▶ WORK ORDER
Your task is to copy every record exactly.

(Dataset entries)
=====
Machine-learning estimates, not calculations

[ML-r2SCAN+rVV10] Mo2N(001) (anti-anatase structure) with a Ca(001) overlayer (remark: this method has passed no lab check, and failed one on pairs that react): reversible work per unit area to separate the interface into two free surfaces = 1.8 J m-2
[ML-r2SCAN+rVV10] Pnma Pd3B(001) on P21/c MoO2(10-1): work per unit area to separate the interface into two free surfaces = 1.3 J m-2
[ML-r2SCAN+rVV10] I4/mmm Ca4As2O(101) on P-3m1 CaCd2As2(10-11): work per unit area to separate the interface into two free surfaces = 1.4 J m-2
[ML-r2SCAN+rVV10] Pm-3m TiRu(110)/C2/m NbSb2(20-1) stack: work per unit area to separate the interface into two free surfaces = 3.1 J m-2
[ML-r2SCAN+rVV10] C2/c LaNbO4(010)/P6_3/mmc MoSe2(0001) stack: work per unit area to separate the interface into two free surfaces = 0.3 J m-2
[ML-r2SCAN+rVV10] P-3m1 PtSe2(0001)/P-6m2 TaN(11-20) stack: work per unit area to separate the interface into two free surfaces = 1.6 J m-2
[ML-r2SCAN+rVV10] P3_121 IrGe4(10-11)/Pm-3n Cr3Si(100) stack: work per unit area to separate the interface into two free surfaces = 3.4 J m-2
[ML-r2SCAN+rVV10] Pm-3m ScPt(111) on Pa-3 PdSb2(111): work per unit area to separate the interface into two free surfaces = 2.9 J m-2
[ML-r2SCAN+rVV10] I4/mmm Pt2Si(101)/P4_2/mnm MnF2(100) stack (remark: this method failed a lab check: work of separation): work per unit area to separate the interface into two free surfaces = 0.4 J m-2
[ML-r2SCAN+rVV10] P-6m2 WC(11-20) on P63/mcm Sc5Ge3(10-10): work per unit area to separate the interface into two free surfaces = 3.7 J m-2
[ML-r2SCAN+rVV10] V-terminated VB2(0001) (aluminium diboride structure) with a Ni(111) overlayer (remark: this method has passed no lab check, and failed one on pairs that react): reversible work per unit area to separate the interface into two free surfaces = 5.5 J m-2
[ML-r2SCAN+rVV10] P6_3/mmc Zn(0001)/Pnma Ru4Si3(001) stack: work per unit area to separate the interface into two free surfaces = 2.8 J m-2
[ML-r2SCAN+rVV10] Pm-3m PrHg(110)/Fm-3m BaTe(100) stack (remark: this method failed a lab check: work of separation): work per unit area to separate the interface into two free surfaces = 0.7 J m-2
[ML-r2SCAN+rVV10] P4/mmm MnPt(001)/Fdd2 Sr3P4(100) stack (remark: this method failed a lab check: work of separation): work per unit area to separate the interface into two free surfaces = 2.3 J m-2
[ML-r2SCAN+rVV10] R-3m Bi(01-15)/Im-3m W(110) stack: work per unit area to separate the interface into two free surfaces = 2.4 J m-2
[ML-r2SCAN+rVV10] P4/nmm BaHI(001)/Fm-3m NaF(100) stack: work per unit area to separate the interface into two free surfaces = 0.2 J m-2
[ML-r2SCAN+rVV10] Cmcm NiB(111)/Pm-3m LuMg(110) stack: work per unit area to separate the interface into two free surfaces = 3.5 J m-2
[ML-r2SCAN+rVV10] LiAlO2(100) (γ-LiAlO2 structure) with an Ag(001) overlayer (remark: this method failed a lab check: a work of adhesion's change between two substrates): reversible work per unit area to separate the interface into two free surfaces = 0.5 J m-2
[ML-r2SCAN+rVV10] Pm-3m HoHg(111)/Fm-3m CaF2(111) stack (remark: this method failed a lab check: work of separation): work per unit area to separate the interface into two free surfaces = 0.8 J m-2
[ML-r2SCAN+rVV10] Pm-3m RuAl(111) on Cmcm HfSi2(001): work per unit area to separate the interface into two free surfaces = 4.9 J m-2
[ML-r2SCAN+rVV10] Fm-3m ZrO2(111)/P6_3/mmc BN(0001) stack: work per unit area to separate the interface into two free surfaces = 0.4 J m-2
[ML-r2SCAN+rVV10] Fd-3m Si(110)/P-43m Cu3NbSe4(110) stack: work per unit area to separate the interface into two free surfaces = 1.1 J m-2
[ML-r2SCAN+rVV10] R-3m CaCN2(01-12)/P2_1/c Sr2B2O5(101) stack: work per unit area to separate the interface into two free surfaces = 0.7 J m-2
[ML-r2SCAN+rVV10] I4_1/amd Sn(100)/Fd-3m LiZn(110) stack: work per unit area to separate the interface into two free surfaces = 1.4 J m-2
=====
▶ RESPONSE FOR THIS EXERCISE
Machine-learning estimates, not calculations

[ML-r2SCAN+rVV10] Mo2N(001) (anti-anatase structure) with a Ca(001) overlayer (remark: this method has passed no lab check, and failed one on pairs that react): reversible work per unit area to separate the interface into two free surfaces = 1.8 J m-2
[ML-r2SCAN+rVV10] Pnma Pd3B(001) on P21/c MoO2(10-1): work per unit area to separate the interface into two free surfaces = 1.3 J m-2
[ML-r2SCAN+rVV10] I4/mmm Ca4As2O(101) on P-3m1 CaCd2As2(10-11): work per unit area to separate the interface into two free surfaces = 1.4 J m-2
[ML-r2SCAN+rVV10] Pm-3m TiRu(110)/C2/m NbSb2(20-1) stack: work per unit area to separate the interface into two free surfaces = 3.1 J m-2
[ML-r2SCAN+rVV10] C2/c LaNbO4(010)/P6_3/mmc MoSe2(0001) stack: work per unit area to separate the interface into two free surfaces = 0.3 J m-2
[ML-r2SCAN+rVV10] P-3m1 PtSe2(0001)/P-6m2 TaN(11-20) stack: work per unit area to separate the interface into two free surfaces = 1.6 J m-2
[ML-r2SCAN+rVV10] P3_121 IrGe4(10-11)/Pm-3n Cr3Si(100) stack: work per unit area to separate the interface into two free surfaces = 3.4 J m-2
[ML-r2SCAN+rVV10] Pm-3m ScPt(111) on Pa-3 PdSb2(111): work per unit area to separate the interface into two free surfaces = 2.9 J m-2
[ML-r2SCAN+rVV10] I4/mmm Pt2Si(101)/P4_2/mnm MnF2(100) stack (remark: this method failed a lab check: work of separation): work per unit area to separate the interface into two free surfaces = 0.4 J m-2
[ML-r2SCAN+rVV10] P-6m2 WC(11-20) on P63/mcm Sc5Ge3(10-10): work per unit area to separate the interface into two free surfaces = 3.7 J m-2
[ML-r2SCAN+rVV10] V-terminated VB2(0001) (aluminium diboride structure) with a Ni(111) overlayer (remark: this method has passed no lab check, and failed one on pairs that react): reversible work per unit area to separate the interface into two free surfaces = 5.5 J m-2
[ML-r2SCAN+rVV10] P6_3/mmc Zn(0001)/Pnma Ru4Si3(001) stack: work per unit area to separate the interface into two free surfaces = 2.8 J m-2
[ML-r2SCAN+rVV10] Pm-3m PrHg(110)/Fm-3m BaTe(100) stack (remark: this method failed a lab check: work of separation): work per unit area to separate the interface into two free surfaces = 0.7 J m-2
[ML-r2SCAN+rVV10] P4/mmm MnPt(001)/Fdd2 Sr3P4(100) stack (remark: this method failed a lab check: work of separation): work per unit area to separate the interface into two free surfaces = 2.3 J m-2
[ML-r2SCAN+rVV10] R-3m Bi(01-15)/Im-3m W(110) stack: work per unit area to separate the interface into two free surfaces = 2.4 J m-2
[ML-r2SCAN+rVV10] P4/nmm BaHI(001)/Fm-3m NaF(100) stack: work per unit area to separate the interface into two free surfaces = 0.2 J m-2
[ML-r2SCAN+rVV10] Cmcm NiB(111)/Pm-3m LuMg(110) stack: work per unit area to separate the interface into two free surfaces = 3.5 J m-2
[ML-r2SCAN+rVV10] LiAlO2(100) (γ-LiAlO2 structure) with an Ag(001) overlayer (remark: this method failed a lab check: a work of adhesion's change between two substrates): reversible work per unit area to separate the interface into two free surfaces = 0.5 J m-2
[ML-r2SCAN+rVV10] Pm-3m HoHg(111)/Fm-3m CaF2(111) stack (remark: this method failed a lab check: work of separation): work per unit area to separate the interface into two free surfaces = 0.8 J m-2
[ML-r2SCAN+rVV10] Pm-3m RuAl(111) on Cmcm HfSi2(001): work per unit area to separate the interface into two free surfaces = 4.9 J m-2
[ML-r2SCAN+rVV10] Fm-3m ZrO2(111)/P6_3/mmc BN(0001) stack: work per unit area to separate the interface into two free surfaces = 0.4 J m-2
[ML-r2SCAN+rVV10] Fd-3m Si(110)/P-43m Cu3NbSe4(110) stack: work per unit area to separate the interface into two free surfaces = 1.1 J m-2
[ML-r2SCAN+rVV10] R-3m CaCN2(01-12)/P2_1/c Sr2B2O5(101) stack: work per unit area to separate the interface into two free surfaces = 0.7 J m-2
[ML-r2SCAN+rVV10] I4_1/amd Sn(100)/Fd-3m LiZn(110) stack: work per unit area to separate the interface into two free surfaces = 1.4 J m-2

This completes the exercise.